**WORK TO COMPLETE:** Could you print exactly the lines of the listing below, starting at the line that has "GaTaO4 & P2/c & ML-HSE06 & - & 5.20 \\" and ending at the line that has "FeHf₂O₆ & P3̄1m, No.", and only those lines?

**RECORDS TO PROCESS:**
■ ■ ■

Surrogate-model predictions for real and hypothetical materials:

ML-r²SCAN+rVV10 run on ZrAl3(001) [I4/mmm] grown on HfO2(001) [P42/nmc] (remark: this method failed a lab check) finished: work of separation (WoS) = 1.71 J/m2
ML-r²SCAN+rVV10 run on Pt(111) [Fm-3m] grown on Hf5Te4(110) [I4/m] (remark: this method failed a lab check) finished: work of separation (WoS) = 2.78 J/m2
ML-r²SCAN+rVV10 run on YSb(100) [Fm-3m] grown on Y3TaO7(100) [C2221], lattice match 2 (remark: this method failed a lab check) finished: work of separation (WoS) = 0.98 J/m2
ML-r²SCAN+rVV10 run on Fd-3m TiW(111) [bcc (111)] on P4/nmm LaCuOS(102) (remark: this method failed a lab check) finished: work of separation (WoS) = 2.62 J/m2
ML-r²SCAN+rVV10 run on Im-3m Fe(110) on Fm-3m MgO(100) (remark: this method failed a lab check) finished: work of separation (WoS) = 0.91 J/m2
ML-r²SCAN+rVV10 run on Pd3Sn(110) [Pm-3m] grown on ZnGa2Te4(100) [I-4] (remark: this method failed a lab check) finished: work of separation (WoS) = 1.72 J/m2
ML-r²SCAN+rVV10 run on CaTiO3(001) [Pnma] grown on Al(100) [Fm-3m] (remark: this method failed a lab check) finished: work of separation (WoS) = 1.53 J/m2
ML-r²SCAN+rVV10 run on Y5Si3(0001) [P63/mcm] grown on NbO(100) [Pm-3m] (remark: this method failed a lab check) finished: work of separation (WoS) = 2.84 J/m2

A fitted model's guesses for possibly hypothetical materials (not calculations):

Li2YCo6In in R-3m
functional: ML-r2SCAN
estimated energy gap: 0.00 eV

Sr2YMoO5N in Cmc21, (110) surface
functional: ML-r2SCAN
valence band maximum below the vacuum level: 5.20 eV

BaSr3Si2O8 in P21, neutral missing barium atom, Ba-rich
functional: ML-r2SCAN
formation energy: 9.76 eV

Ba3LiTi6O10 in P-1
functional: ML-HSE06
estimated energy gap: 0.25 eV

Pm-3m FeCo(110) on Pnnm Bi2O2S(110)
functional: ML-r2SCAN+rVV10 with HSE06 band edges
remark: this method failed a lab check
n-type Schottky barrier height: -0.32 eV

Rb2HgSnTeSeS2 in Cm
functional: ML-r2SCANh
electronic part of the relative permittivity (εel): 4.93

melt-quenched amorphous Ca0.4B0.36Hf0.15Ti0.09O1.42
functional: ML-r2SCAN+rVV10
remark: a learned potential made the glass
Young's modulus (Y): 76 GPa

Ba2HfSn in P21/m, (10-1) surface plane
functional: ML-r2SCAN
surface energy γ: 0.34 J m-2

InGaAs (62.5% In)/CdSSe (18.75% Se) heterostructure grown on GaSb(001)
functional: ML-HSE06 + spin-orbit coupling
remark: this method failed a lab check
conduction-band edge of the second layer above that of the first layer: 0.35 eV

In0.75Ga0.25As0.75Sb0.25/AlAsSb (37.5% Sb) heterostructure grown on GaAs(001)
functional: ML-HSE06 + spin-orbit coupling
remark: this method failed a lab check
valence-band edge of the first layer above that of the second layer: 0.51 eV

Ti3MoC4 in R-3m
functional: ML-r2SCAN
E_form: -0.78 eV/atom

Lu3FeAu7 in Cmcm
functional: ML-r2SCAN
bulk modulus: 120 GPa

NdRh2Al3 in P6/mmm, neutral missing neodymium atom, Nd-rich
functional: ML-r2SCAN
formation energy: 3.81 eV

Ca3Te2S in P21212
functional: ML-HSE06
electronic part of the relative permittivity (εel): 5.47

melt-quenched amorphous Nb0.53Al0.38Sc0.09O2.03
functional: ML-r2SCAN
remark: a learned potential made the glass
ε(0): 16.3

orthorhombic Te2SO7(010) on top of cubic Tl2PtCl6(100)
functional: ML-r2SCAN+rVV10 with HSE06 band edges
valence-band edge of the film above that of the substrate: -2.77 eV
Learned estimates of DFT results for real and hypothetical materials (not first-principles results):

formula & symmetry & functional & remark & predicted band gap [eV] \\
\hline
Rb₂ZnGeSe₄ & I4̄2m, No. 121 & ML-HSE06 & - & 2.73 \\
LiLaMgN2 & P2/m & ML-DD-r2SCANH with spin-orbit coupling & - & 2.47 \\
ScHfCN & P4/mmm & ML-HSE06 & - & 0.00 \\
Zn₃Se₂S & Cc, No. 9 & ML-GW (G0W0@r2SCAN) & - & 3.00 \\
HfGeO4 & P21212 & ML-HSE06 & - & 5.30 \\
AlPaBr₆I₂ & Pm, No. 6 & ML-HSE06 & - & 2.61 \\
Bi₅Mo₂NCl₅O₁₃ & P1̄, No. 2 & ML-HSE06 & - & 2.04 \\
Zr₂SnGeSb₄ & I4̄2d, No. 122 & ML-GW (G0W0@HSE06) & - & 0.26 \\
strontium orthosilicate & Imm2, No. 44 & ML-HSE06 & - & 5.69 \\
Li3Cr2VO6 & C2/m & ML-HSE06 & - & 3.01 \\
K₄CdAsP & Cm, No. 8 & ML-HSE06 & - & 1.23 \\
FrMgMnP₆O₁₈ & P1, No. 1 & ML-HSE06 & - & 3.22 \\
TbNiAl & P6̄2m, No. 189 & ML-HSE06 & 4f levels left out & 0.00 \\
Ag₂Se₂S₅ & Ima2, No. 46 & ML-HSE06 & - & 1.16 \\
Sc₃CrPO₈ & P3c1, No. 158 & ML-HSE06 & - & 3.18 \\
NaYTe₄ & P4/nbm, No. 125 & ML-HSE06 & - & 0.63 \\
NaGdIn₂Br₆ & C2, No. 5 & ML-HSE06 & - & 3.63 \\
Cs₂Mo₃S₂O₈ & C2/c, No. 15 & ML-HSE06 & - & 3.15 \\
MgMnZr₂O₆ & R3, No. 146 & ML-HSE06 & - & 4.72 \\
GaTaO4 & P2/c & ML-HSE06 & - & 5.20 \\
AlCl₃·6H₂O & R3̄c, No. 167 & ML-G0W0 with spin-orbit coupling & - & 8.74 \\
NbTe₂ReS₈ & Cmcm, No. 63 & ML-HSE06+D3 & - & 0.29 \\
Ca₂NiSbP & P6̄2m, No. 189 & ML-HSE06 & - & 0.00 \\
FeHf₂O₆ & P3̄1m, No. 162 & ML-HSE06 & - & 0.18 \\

■ ■ ■

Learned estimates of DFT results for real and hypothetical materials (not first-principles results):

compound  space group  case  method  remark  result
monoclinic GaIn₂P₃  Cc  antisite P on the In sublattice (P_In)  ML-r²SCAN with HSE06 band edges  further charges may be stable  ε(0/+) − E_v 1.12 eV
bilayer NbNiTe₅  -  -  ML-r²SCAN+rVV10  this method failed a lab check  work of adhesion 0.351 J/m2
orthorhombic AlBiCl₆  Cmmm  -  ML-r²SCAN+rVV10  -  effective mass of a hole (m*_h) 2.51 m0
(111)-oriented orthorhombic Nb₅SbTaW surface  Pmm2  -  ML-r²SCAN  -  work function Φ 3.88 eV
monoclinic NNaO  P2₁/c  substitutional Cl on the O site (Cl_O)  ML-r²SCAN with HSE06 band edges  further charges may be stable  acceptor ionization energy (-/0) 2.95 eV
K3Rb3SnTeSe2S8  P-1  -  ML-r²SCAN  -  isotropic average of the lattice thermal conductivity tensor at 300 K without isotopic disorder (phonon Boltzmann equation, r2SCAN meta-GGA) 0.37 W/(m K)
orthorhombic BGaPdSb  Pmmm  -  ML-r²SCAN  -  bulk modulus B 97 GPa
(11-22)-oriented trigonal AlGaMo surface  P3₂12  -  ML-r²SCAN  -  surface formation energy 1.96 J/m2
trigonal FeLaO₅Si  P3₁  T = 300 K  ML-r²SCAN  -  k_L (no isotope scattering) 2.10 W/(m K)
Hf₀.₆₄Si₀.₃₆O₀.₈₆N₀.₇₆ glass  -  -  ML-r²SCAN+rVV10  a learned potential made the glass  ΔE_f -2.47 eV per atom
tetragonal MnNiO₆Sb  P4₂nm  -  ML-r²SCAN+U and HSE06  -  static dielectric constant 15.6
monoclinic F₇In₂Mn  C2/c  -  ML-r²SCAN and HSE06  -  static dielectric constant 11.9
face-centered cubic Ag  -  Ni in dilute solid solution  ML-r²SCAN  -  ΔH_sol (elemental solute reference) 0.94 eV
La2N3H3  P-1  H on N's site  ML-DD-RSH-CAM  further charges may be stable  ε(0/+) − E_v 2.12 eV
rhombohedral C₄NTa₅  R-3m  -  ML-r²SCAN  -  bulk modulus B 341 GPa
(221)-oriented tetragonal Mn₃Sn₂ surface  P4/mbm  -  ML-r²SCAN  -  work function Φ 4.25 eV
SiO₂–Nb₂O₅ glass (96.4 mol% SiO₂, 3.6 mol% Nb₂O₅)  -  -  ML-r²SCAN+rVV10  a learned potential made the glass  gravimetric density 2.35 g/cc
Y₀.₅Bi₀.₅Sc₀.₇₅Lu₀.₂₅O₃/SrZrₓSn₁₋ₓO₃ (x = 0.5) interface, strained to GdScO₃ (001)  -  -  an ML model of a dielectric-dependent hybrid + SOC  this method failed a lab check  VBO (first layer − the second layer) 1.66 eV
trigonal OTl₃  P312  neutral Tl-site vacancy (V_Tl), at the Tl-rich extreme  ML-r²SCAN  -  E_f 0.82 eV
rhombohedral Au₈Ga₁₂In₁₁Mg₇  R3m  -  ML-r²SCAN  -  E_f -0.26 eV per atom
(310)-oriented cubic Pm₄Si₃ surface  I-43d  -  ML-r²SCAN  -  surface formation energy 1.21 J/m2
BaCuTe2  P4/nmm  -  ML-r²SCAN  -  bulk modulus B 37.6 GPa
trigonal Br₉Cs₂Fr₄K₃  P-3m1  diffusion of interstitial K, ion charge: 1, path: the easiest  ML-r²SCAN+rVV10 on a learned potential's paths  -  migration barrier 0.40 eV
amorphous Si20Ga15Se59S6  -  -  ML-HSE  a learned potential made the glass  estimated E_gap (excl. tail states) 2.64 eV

■ ■ ■

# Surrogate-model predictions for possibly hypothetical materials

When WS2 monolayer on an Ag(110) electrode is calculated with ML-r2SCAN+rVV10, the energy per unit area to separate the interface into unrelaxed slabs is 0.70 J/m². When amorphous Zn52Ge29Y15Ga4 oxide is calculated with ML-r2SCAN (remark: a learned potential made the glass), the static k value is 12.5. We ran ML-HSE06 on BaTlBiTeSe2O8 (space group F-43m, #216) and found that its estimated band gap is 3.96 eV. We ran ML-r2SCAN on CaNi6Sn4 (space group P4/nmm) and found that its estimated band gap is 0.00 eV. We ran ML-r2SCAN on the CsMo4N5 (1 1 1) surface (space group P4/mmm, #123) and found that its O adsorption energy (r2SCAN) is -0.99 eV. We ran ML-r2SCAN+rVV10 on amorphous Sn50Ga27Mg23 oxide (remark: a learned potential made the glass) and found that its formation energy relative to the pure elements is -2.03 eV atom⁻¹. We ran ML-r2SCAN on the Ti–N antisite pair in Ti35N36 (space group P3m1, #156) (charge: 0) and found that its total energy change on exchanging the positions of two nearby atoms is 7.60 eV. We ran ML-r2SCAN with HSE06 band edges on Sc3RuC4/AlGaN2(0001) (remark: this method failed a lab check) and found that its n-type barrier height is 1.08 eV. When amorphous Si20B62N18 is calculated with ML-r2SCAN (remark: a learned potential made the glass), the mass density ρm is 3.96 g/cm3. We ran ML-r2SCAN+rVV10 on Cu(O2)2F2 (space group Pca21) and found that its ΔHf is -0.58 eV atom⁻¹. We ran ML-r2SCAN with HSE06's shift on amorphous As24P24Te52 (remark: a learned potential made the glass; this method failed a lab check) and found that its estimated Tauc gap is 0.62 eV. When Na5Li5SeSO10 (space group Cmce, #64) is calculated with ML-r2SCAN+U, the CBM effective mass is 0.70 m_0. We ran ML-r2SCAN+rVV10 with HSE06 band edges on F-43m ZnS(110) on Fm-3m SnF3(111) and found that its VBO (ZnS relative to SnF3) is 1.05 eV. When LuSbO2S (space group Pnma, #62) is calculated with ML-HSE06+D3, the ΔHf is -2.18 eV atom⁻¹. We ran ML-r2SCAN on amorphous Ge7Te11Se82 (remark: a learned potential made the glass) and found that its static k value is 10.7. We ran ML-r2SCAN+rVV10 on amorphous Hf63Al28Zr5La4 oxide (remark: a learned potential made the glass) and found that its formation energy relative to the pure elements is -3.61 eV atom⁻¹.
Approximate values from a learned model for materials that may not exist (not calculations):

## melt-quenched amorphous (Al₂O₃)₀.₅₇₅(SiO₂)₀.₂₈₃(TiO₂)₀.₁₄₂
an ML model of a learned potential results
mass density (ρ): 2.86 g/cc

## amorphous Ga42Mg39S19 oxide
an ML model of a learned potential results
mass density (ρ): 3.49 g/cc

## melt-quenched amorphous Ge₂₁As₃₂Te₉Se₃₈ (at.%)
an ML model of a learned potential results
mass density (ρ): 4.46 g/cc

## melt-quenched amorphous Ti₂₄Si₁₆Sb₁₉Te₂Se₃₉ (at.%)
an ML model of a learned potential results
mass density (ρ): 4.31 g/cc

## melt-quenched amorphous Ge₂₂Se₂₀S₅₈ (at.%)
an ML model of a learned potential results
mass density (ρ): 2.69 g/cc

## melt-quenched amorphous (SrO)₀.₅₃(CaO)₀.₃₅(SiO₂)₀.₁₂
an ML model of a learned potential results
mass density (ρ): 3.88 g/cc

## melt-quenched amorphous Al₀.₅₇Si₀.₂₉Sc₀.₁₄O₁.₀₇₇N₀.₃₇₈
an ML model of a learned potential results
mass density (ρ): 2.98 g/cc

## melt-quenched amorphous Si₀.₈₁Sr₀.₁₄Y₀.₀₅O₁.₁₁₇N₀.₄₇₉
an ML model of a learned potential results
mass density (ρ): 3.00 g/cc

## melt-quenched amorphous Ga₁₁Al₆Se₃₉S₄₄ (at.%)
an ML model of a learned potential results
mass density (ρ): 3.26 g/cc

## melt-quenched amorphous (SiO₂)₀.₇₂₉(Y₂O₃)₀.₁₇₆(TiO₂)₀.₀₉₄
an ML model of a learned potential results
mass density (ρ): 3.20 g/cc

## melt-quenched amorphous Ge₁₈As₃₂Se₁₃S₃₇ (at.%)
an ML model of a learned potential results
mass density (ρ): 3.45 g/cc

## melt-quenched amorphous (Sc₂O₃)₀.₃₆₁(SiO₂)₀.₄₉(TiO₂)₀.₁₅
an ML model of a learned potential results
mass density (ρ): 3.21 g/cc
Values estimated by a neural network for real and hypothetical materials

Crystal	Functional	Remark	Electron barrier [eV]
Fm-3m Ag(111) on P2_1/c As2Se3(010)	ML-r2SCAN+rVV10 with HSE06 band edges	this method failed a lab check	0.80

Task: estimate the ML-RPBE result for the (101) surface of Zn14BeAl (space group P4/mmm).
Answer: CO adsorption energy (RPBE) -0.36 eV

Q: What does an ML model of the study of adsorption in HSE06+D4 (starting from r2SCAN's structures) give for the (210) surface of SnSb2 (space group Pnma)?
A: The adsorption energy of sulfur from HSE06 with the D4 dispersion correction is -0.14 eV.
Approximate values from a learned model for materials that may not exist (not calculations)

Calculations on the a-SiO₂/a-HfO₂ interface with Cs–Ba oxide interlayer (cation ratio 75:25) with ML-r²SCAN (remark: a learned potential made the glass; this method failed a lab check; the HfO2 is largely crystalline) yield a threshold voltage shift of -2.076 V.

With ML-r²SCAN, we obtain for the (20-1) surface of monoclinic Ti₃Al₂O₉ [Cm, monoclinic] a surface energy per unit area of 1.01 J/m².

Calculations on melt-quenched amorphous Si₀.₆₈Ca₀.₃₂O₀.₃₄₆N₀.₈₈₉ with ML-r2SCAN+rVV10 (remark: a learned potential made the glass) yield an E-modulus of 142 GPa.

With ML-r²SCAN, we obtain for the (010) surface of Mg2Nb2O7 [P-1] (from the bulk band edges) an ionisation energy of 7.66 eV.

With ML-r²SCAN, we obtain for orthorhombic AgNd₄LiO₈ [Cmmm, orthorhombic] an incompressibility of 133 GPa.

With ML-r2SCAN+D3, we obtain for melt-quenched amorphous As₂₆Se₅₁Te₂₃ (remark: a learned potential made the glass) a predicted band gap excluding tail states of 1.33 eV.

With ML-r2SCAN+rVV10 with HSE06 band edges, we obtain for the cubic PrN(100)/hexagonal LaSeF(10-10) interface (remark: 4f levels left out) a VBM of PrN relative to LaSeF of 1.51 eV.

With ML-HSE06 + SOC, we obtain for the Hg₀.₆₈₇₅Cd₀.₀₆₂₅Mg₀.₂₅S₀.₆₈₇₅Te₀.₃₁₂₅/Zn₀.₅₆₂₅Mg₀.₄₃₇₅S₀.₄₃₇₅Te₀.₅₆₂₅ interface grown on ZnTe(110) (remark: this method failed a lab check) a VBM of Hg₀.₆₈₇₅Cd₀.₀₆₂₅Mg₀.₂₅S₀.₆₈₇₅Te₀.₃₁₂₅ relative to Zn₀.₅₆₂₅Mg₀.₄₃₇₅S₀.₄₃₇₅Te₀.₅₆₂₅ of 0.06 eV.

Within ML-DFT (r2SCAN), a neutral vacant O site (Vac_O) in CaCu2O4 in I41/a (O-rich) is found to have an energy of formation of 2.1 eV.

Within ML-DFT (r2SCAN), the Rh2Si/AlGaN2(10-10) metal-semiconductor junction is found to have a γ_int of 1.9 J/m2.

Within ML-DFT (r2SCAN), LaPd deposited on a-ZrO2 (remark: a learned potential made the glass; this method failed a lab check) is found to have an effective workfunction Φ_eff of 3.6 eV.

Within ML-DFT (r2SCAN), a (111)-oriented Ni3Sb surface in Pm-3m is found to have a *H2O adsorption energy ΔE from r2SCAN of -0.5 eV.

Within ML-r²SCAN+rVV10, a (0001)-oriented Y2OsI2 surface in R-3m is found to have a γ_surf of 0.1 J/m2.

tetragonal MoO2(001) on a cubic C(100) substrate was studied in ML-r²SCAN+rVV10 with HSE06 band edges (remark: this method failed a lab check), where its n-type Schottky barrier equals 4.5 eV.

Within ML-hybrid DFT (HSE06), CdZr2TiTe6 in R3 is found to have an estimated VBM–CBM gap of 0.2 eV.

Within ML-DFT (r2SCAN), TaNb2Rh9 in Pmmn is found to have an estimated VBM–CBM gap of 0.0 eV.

■ ■ ■

**RESPONSE FOR THIS EXERCISE:**
GaTaO4 & P2/c & ML-HSE06 & - & 5.20 \\
AlCl₃·6H₂O & R3̄c, No. 167 & ML-G0W0 with spin-orbit coupling & - & 8.74 \\
NbTe₂ReS₈ & Cmcm, No. 63 & ML-HSE06+D3 & - & 0.29 \\
Ca₂NiSbP & P6̄2m, No. 189 & ML-HSE06 & - & 0.00 \\
FeHf₂O₆ & P3̄1m, No. 162 & ML-HSE06 & - & 0.18 \\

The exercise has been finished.